* What you should do: Go through the records and tally the lines that include the word "terminated". The answer is that total alone.

(Stored items)
# Surrogate-model predictions for real and hypothetical materials (not first-principles results)

LaB6 on CdZnTe2(001)
functional: ML-r²SCAN with HSE06 band edges
remark: this method failed a lab check
electron barrier: 0.5 eV

α-FeSi$_2$ on top of cadmium telluride (001)
functional: ML-r²SCAN with HSE06 band edges
remark: this method failed a lab check
electron barrier: 0.5 eV

Au$_2$Ga on top of aluminum nitride (000$\bar{1}$)
functional: ML-r²SCAN with HSE06 band edges
remark: this method failed a lab check
electron barrier: 3.0 eV

LaSn3 on AlGaN2(0001)
functional: ML-r²SCAN with HSE06 band edges
remark: this method failed a lab check
electron barrier: 1.6 eV

vanadium nitride on top of zinc oxide (0001)
functional: ML-r²SCAN with HSE06 band edges
remark: this method failed a lab check
electron barrier: -0.3 eV

YIr$_2$ on top of aluminum phosphide (001)
functional: ML-r²SCAN with HSE06 band edges
remark: this method failed a lab check
electron barrier: 0.5 eV

vanadium tetraphosphide on top of H-terminated diamond(001)
functional: ML-r²SCAN with HSE06 band edges
remark: this method failed a lab check
electron barrier: 4.9 eV

Pd$_2$As on top of c-BN(110)
functional: ML-r²SCAN with HSE06 band edges
remark: this method failed a lab check
electron barrier: 2.8 eV

tungsten diphosphide on top of germanium(001)
functional: ML-r²SCAN with HSE06 band edges
remark: this method failed a lab check
electron barrier: 0.6 eV

Cu3Se2 on AlGaAs2(110)
functional: ML-r²SCAN with HSE06 band edges
remark: this method failed a lab check
electron barrier: 1.1 eV

LaCu$_2$ on top of InAlAs$_2$(110)
functional: ML-r²SCAN with HSE06 band edges
remark: this method failed a lab check
electron barrier: 0.3 eV

trimolybdenum silicide on top of H-terminated diamond(001)
functional: ML-r²SCAN with HSE06 band edges
remark: this method failed a lab check
electron barrier: 4.9 eV

ErZn$_{12}$ on top of 4H-SiC(000$\bar{1}$)
functional: ML-r²SCAN with HSE06 band edges
remark: this method failed a lab check; 4f levels left out
electron barrier: 2.6 eV

PdSn on top of silicon(111), with Te segregated at the interface
functional: ML-r²SCAN with HSE06 band edges
remark: this method failed a lab check
electron barrier: 0.4 eV

platinum ditelluride on top of indium arsenide (110)
functional: ML-r²SCAN with HSE06 band edges
remark: this method failed a lab check
electron barrier: -0.3 eV

scandium antimonide on top of indium phosphide (110)
functional: ML-r²SCAN with HSE06 band edges
remark: this method failed a lab check
electron barrier: 0.2 eV

PtGa$_2$ on top of 6H-SiC(000$\bar{1}$)
functional: ML-r²SCAN with HSE06 band edges
remark: this method failed a lab check
electron barrier: 1.2 eV

PdCu on top of boron phosphide (001)
functional: ML-r²SCAN with HSE06 band edges
remark: this method failed a lab check
electron barrier: 1.3 eV

Sc2Sb on AlGaN2(000-1)
functional: ML-r²SCAN with HSE06 band edges
remark: this method failed a lab check
electron barrier: 1.3 eV

Sr5Ge3 on ZnO(10-10)
functional: ML-r²SCAN with HSE06 band edges
remark: this method failed a lab check
electron barrier: -0.2 eV

TiIr on top of gallium antimonide (001)
functional: ML-r²SCAN with HSE06 band edges
remark: this method failed a lab check
electron barrier: 0.3 eV

titanium monoantimonide on top of beryllium telluride (110)
functional: ML-r²SCAN with HSE06 band edges
remark: this method failed a lab check
electron barrier: 1.6 eV

Sc5Si3 on 3C-SiC(001)
functional: ML-r²SCAN with HSE06 band edges
remark: this method failed a lab check
electron barrier: 0.3 eV

Mo8P5 on GaN(000-1)
functional: ML-r²SCAN with HSE06 band edges
remark: this method failed a lab check
electron barrier: 0.6 eV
# Predictions of a model fitted to DFT (not calculations)

## Fr2Tl3Br5 in Cmm2
ML-HSE06 results
predicted VBM–CBM gap: 3.36 eV

## GaN–a-Hf0.8Ca0.2O1.8 interface
ML-r2SCAN with hybrid band edges results
remark: a learned potential made the glass; this method failed a lab check
conduction-band edge of Hf0.8Ca0.2O1.8 above that of GaN: 1.95 eV

## KVO3·H2O in Pna21, (210) surface
ML-r²SCAN results
E_vac − E_VBM: 6.69 eV

## Al6TlGe2Pd3W4 in P1
ML-r²SCAN results
formation energy from the elements: -0.24 eV per atom

## amorphous Al47Si35Y10Ti8 oxide
ML-r²SCAN results
remark: a learned potential made the glass
predicted band gap including tail states: 3.35 eV

## (100) Hg23PtSe24 surface in Cm
ML-r²SCAN results
surface energy per unit area: 0.19 J/m²

## cubic AlP (111)A/tetragonal BiOF (001)
ML-r2SCAN+rVV10 results
remark: this method failed a lab check
work of interfacial separation: 1.26 J/m²

## (010) CaHg2O3 surface in C2, from the bulk band edges
ML-HSE06 results
E_vac − E_VBM: 6.39 eV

Estimates, from a fitted model

For Ag2HgGeO4: ML-estimated fusion temperature ≈ 880 K
The room-temperature ML-estimated temperature of fusion for CuRh$_{2}$Se$_{3.5}$Te$_{0.5}$ is approximately 1300 K.
Near room temperature, the ML-estimated point of fusion of Al3Ba9Cl33Tl2 is 769 kelvin.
Neural-network predictions:

Q: What does ML-r2SCAN+D3 give for amorphous Ga$_{18}$S$_{82}$ (remark: a learned potential made the glass)?
A: The energy of formation per atom is -0.19 eV/atom.

Task: estimate the ML-r2SCAN meta-GGA result for amorphous 55Al$_{2}$O$_{3}$-24Sc$_{2}$O$_{3}$-21Ta$_{2}$O$_{5}$ (mol%) (remark: a learned potential made the glass).
Answer: energy of formation per atom -3.21 eV/atom

Q: What does ML-r2SCAN+D3 give for amorphous As$_{41}$Ga$_{10}$Si$_{12}$Se$_{37}$ (remark: a learned potential made the glass)?
A: The energy of formation per atom is -0.17 eV/atom.

Task: estimate the ML-r2SCAN+D3 result for amorphous Ge$_{7}$Ga$_{13}$As$_{9}$S$_{40}$Te$_{31}$ (remark: a learned potential made the glass).
Answer: energy of formation per atom -0.22 eV/atom

Q: What does ML-r2SCAN meta-GGA give for amorphous 65.8La$_{2}$O$_{3}$-24.6SiO$_{2}$-9.6Al$_{2}$O$_{3}$ (mol%) (remark: a learned potential made the glass)?
A: The energy of formation per atom is -3.46 eV/atom.

Task: estimate the ML-r2SCAN meta-GGA result for amorphous 95.3MgO-4.7Al$_{2}$O$_{3}$ (mol%) (remark: a learned potential made the glass).
Answer: energy of formation per atom -2.75 eV/atom

Q: What does ML-r2SCAN meta-GGA give for amorphous Si$_{0.67}$Mg$_{0.27}$La$_{0.06}$O$_{1.48}$N$_{0.146}$ (remark: a learned potential made the glass)?
A: The energy of formation per atom is -2.78 eV/atom.

Q: What does ML-r2SCAN+D3 give for amorphous Si$_{19}$As$_{12}$S$_{69}$ (remark: a learned potential made the glass)?
A: The energy of formation per atom is -0.38 eV/atom.

Q: What does ML-r2SCAN meta-GGA give for amorphous 35La$_{2}$O$_{3}$-57.1SiO$_{2}$-7.9Al$_{2}$O$_{3}$ (mol%) (remark: a learned potential made the glass)?
A: The energy of formation per atom is -3.39 eV/atom.

Task: estimate the ML-r2SCAN+D3 result for amorphous Ge$_{27}$Sb$_{26}$Te$_{31}$Se$_{16}$ (remark: a learned potential made the glass).
Answer: energy of formation per atom 0.00 eV/atom

Task: estimate the ML-r2SCAN meta-GGA result for amorphous La$_{0.53}$Si$_{0.47}$O$_{1.511}$N$_{0.149}$ (remark: a learned potential made the glass).
Answer: energy of formation per atom -3.21 eV/atom

Task: estimate the ML-r2SCAN meta-GGA result for amorphous As57La31Ta12 oxide (remark: a learned potential made the glass).
Answer: energy of formation per atom -2.59 eV/atom

Task: estimate the ML-r2SCAN+D3 result for amorphous Si$_{26}$Se$_{63}$Te$_{11}$ (remark: a learned potential made the glass).
Answer: energy of formation per atom -0.28 eV/atom

Task: estimate the ML-r2SCAN+D3 result for amorphous As$_{26}$Sb$_{11}$Se$_{63}$ (remark: a learned potential made the glass).
Answer: energy of formation per atom -0.06 eV/atom

Task: estimate the ML-r2SCAN meta-GGA result for amorphous Si78Mg19Y3 oxide (remark: a learned potential made the glass).
Answer: energy of formation per atom -2.93 eV/atom

Task: estimate the ML-r2SCAN meta-GGA result for amorphous 86.7SiO$_{2}$-11.2SrO-2Ta$_{2}$O$_{5}$ (mol%) (remark: a learned potential made the glass).
Answer: energy of formation per atom -2.97 eV/atom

* Answer below: 2